ABOUT THIS EXERCISE:
The lines needed are those from the start of the records through the line holding "glassy Pb17.2Ta10.4Si9.7O62.7 /", each copied exactly.
*** SUPPLIED MATERIAL Section Begins ***
# Estimates from a network trained on simulations for real and hypothetical materials (not calculations)

Ga4C3 (R-3m), Ni on Ga's site, in the growth that favours it most / ML-r²SCAN with HSE06 band edges (remark: further charges may be stable) / formation energy with the Fermi level at midgap: 2.49 eV
glassy Pb17.2Ta10.4Si9.7O62.7 / ML-r²SCAN with HSE06's shift (remark: a learned potential made the glass; this method failed a lab check) / estimated Tauc optical gap: 4.06 eV
SO3 (P1) / ML-r²SCAN and r²SCAN+rVV10 / optical permittivity ε_opt: 2.35
RbPbTiTaS6 (P2_1/m), at 300 K / ML-r²SCAN+rVV10 / isotopically pure lattice thermal conductivity: 0.99 W m⁻¹ K⁻¹
SrMnOSe (P2_1/m) / ML-r²SCAN and HSE06 / optical permittivity ε_opt: 4.32
amorphous In38Mg23Si20Sn19 oxide / ML-r²SCAN+rVV10 (remark: a learned potential made the glass) / formation energy: -2.26 eV per atom
P-4m2 Ga2AsP(100) [zincblende (110)] on P-4m2 InGaAs2(100) [zincblende (110)] / ML-r²SCAN+rVV10 (remark: this method failed a lab check) / work of separation: 1.60 J m⁻²
Pu3(SeO3)4S (P6_3mc), at 300 K / ML-r2SCAN meta-GGA / isotopically pure lattice thermal conductivity: 1.45 W m⁻¹ K⁻¹
Cu(ClO3)2 (P21/m), (001) surface, from the bulk band edges / ML-r²SCAN+rVV10 / IP: 7.47 eV
Mn2Co4NiTe7Se4 (P21/m) / ML-HSE06 hybrid DFT / estimated E_g: 0.00 eV
Zn3P2O8 (Cmce), Zn vacancy (Va_Zn) diffusion, ion charge: 2, path: the easiest / ML-r²SCAN on a learned potential's paths / E_mig: 0.71 eV
In5Ga5Bi intermetallic (P-6m2) / ML-PBEsol with spin–orbit coupling / electrical resistivity at 300 K: 31.3 uOhm cm
trigonal ZrW2O8 / ML-r2SCAN meta-GGA / static dielectric constant κ: 10.8
Gd2TiO5 (gadolinium titanium oxide) (C2/c) / ML-HSE06, on the structure from r²SCAN+U / optical permittivity ε_opt: 4.01
InWN3 (indium tungsten nitride) (R-3m) / ML-r2SCAN meta-GGA / m_h: 1.36 mₑ
Fm-3m CaSe(100) on I-42d AgAlTe2(101) / ML-r²SCAN+rVV10 (remark: this method failed a lab check) / work of separation: 0.37 J m⁻²
V (Im-3m), dilute Mn solute / ML-r2SCAN meta-GGA / ΔH_sol (elemental solute reference): -0.34 eV
MgS1−xSex (x = 0.0625)/In0.625Ga0.375As0.25P0.75 heterojunction grown on Si(001) / ML-HSE06 with spin–orbit coupling (remark: this method failed a lab check) / band offset VBM(MgS0.9375Se0.0625) − VBM(In0.625Ga0.375As0.25P0.75): -2.17 eV
Ag3SnTe3AsS6 (P2/m) / ML-r²SCAN+rVV10 (remark: without LO-TO splitting) / top zone-centre optical mode: 303 1/cm
amorphous Ta53As47 oxynitride with 37% N / ML-r2SCAN meta-GGA (remark: a learned potential made the glass) / estimated bandgap energy with band tails included: 2.34 eV
Si0.7Dy0.3O1.13N0.48 on top of Ge / ML-r²SCAN with hybrid band edges (remark: a learned potential made the glass; this method failed a lab check; 4f levels left out) / electron barrier height: 3.19 eV
Ta3NbAgBi4S15 (P4/mmm) / ML-r²SCAN+rVV10 / plasma energy: 1.71 eV
BaTiTeO6 (P312), F_O / ML-DD-RSH-CAM (remark: further charges may be stable) / E(0/1+) - E_VBM: 4.72 eV
Sr4PdCd intermetallic (F-43m) / ML-r²SCAN, from the Fermi surface / average plasma frequency: 1.80 eV
Al2RuO5 (aluminum ruthenium oxide) (C2/m), at 300 K / ML-r2SCAN meta-GGA / isotopically pure lattice thermal conductivity: 23.0 W m⁻¹ K⁻¹
TiSnSe3 (titanium tin selenide) (Pnma), (101) slab, from the bulk band edges / ML-HSE06 hybrid DFT / IP: 4.81 eV
melt-quenched amorphous CoLaSiP (atomic ratio Co:La:Si:P = 65:13:10:12) / ML-r2SCAN meta-GGA (remark: a learned potential made the glass; the modulus is about 15% above a fully relaxed glass's) / Young modulus: 111 GPa
Ca2Ga3Si (calcium gallium silicide) (Cm) / ML-r2SCAN meta-GGA / plasma energy: 3.67 eV
glassy AsTeSe (atomic ratio As:Te:Se = 12:9:79) / ML-r²SCAN+rVV10 (remark: a learned potential made the glass) / formation energy: 0.07 eV per atom
VCoGePt (Pmmm) / ML-r2SCAN meta-GGA / formation energy: -0.30 eV per atom
InNiZrS3 (Cmcm) / ML-HSE06 hybrid DFT / estimated E_g: 0.14 eV
ZnNi6Sn2 intermetallic (Pmm2), Ni vacancy (Va_Ni) diffusion, path: the easiest / ML-r²SCAN on a learned potential's paths / E_mig: 0.91 eV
*** SUPPLIED MATERIAL Section Ends ***
EXERCISE ANSWER:
# Estimates from a network trained on simulations for real and hypothetical materials (not calculations)

Ga4C3 (R-3m), Ni on Ga's site, in the growth that favours it most / ML-r²SCAN with HSE06 band edges (remark: further charges may be stable) / formation energy with the Fermi level at midgap: 2.49 eV
glassy Pb17.2Ta10.4Si9.7O62.7 / ML-r²SCAN with HSE06's shift (remark: a learned potential made the glass; this method failed a lab check) / estimated Tauc optical gap: 4.06 eV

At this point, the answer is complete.